▶ _What you are asked to do_:
Your answer must consist solely of the line containing "According to HSE06, triclinic" and each line after it through the end of the data, copied exactly.

▶ _Data section_:
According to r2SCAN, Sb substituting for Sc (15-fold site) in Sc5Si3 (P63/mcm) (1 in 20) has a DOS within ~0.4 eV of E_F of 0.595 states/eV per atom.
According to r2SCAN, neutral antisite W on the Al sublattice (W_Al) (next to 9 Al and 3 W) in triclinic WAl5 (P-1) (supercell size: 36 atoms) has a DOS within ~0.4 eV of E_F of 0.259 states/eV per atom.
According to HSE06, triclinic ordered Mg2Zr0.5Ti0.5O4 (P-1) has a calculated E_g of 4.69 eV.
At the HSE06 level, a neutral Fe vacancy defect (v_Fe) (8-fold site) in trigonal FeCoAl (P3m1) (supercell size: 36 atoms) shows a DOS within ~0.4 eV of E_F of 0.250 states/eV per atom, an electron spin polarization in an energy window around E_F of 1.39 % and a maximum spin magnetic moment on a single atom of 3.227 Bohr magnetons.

▶ _Solved exercise_:
According to HSE06, triclinic ordered Mg2Zr0.5Ti0.5O4 (P-1) has a calculated E_g of 4.69 eV.
At the HSE06 level, a neutral Fe vacancy defect (v_Fe) (8-fold site) in trigonal FeCoAl (P3m1) (supercell size: 36 atoms) shows a DOS within ~0.4 eV of E_F of 0.250 states/eV per atom, an electron spin polarization in an energy window around E_F of 1.39 % and a maximum spin magnetic moment on a single atom of 3.227 Bohr magnetons.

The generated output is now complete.